» **Work to be completed**:
Begin at the top of the following data. Copy each line exactly until you have copied the line containing "Crystal; System; Functional; Remark; Result".
━━━ Extracted entries
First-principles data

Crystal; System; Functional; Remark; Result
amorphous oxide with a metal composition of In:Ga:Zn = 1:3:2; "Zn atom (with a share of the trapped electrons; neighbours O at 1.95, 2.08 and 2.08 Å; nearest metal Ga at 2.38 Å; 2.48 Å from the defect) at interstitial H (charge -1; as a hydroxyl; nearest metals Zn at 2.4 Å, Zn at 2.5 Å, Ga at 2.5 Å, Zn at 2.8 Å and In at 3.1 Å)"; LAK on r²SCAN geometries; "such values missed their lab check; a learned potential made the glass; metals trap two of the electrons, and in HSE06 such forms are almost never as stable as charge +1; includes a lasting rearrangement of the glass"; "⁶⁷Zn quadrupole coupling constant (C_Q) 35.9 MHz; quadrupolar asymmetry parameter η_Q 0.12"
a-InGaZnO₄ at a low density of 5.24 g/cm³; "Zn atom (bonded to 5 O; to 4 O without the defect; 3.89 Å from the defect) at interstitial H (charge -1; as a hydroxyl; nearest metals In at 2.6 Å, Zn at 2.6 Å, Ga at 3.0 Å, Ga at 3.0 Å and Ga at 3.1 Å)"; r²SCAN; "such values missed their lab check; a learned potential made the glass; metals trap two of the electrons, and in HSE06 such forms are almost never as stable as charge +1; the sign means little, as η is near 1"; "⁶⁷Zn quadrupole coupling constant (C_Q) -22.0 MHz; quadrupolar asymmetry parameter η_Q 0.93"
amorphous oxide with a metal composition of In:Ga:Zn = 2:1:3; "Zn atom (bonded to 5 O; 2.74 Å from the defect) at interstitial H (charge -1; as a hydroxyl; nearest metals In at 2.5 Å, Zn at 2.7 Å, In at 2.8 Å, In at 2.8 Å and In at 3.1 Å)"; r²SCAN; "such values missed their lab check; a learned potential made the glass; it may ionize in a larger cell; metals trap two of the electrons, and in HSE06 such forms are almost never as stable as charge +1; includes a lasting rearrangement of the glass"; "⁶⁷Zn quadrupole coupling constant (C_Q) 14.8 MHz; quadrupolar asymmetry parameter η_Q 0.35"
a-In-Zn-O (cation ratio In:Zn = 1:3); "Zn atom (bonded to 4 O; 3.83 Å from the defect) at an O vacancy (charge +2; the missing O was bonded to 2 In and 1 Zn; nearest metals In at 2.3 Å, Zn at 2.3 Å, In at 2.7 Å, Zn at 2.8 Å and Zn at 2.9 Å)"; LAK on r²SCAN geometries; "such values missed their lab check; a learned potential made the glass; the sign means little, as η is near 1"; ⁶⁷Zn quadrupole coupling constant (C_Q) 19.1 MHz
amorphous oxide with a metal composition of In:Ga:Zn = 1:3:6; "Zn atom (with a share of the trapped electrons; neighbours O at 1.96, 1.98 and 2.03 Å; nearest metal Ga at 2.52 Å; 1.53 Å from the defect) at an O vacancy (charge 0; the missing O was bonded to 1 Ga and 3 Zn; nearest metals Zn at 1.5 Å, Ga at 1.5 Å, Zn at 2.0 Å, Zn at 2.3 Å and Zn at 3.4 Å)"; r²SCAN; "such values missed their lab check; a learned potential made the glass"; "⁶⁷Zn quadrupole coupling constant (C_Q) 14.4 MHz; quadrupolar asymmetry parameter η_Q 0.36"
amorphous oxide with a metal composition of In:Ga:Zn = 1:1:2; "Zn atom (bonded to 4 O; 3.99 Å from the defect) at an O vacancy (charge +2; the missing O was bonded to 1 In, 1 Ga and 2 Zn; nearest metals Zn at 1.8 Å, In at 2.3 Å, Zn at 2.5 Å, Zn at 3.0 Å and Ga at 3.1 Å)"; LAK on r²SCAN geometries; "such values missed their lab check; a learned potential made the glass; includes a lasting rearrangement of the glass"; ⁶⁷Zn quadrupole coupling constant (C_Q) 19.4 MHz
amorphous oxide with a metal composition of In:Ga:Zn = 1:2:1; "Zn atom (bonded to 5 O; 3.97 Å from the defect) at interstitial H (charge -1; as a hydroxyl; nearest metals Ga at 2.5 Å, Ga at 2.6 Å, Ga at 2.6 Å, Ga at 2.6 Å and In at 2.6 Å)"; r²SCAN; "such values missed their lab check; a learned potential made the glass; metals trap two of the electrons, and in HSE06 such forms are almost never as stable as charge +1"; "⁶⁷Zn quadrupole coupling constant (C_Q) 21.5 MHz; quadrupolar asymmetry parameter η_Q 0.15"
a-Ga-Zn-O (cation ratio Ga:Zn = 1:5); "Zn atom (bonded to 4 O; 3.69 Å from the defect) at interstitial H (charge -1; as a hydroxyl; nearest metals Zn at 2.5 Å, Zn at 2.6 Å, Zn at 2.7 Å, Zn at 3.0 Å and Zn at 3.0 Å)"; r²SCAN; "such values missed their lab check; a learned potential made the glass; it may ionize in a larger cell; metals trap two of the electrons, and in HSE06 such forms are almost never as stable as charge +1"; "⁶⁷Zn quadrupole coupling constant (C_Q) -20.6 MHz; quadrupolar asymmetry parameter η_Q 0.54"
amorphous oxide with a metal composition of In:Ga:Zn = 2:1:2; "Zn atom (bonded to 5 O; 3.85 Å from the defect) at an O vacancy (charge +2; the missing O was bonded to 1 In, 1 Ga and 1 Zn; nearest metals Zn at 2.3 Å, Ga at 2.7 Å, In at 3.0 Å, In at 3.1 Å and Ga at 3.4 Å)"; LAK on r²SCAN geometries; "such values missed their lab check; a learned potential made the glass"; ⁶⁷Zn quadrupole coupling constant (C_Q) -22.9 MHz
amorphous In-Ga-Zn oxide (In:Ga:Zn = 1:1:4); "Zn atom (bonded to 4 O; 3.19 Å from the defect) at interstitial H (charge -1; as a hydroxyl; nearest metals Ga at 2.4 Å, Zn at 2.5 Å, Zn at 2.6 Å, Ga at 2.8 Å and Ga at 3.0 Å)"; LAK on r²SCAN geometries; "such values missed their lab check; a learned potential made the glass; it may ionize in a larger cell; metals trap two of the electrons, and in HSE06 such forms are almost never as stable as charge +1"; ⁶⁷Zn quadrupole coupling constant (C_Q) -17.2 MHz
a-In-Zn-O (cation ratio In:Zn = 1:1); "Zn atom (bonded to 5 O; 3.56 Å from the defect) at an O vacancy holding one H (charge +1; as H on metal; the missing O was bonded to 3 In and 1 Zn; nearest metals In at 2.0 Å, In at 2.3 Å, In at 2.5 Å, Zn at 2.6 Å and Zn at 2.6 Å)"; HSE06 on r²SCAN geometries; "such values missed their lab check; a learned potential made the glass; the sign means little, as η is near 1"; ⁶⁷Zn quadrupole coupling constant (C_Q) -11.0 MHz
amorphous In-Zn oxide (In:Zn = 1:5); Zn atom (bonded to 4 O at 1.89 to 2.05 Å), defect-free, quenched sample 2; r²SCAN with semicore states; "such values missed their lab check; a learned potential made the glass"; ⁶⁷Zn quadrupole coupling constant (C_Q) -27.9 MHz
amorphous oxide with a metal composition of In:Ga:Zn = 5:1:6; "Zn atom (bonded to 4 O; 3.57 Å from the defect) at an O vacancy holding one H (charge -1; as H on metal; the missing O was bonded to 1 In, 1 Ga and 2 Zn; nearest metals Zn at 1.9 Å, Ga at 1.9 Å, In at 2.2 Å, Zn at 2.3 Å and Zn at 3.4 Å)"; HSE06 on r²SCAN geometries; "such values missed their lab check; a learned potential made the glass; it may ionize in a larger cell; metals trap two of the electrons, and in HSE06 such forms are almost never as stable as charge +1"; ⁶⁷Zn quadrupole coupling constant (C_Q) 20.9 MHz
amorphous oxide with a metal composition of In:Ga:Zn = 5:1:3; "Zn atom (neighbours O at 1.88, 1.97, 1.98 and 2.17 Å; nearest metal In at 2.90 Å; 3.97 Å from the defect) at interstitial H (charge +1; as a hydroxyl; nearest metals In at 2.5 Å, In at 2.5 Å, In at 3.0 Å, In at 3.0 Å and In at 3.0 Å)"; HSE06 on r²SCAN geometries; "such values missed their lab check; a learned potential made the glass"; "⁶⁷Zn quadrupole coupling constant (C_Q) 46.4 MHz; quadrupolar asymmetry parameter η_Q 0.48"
━━━━━━
» **Output of the exercise**:
First-principles data

Crystal; System; Functional; Remark; Result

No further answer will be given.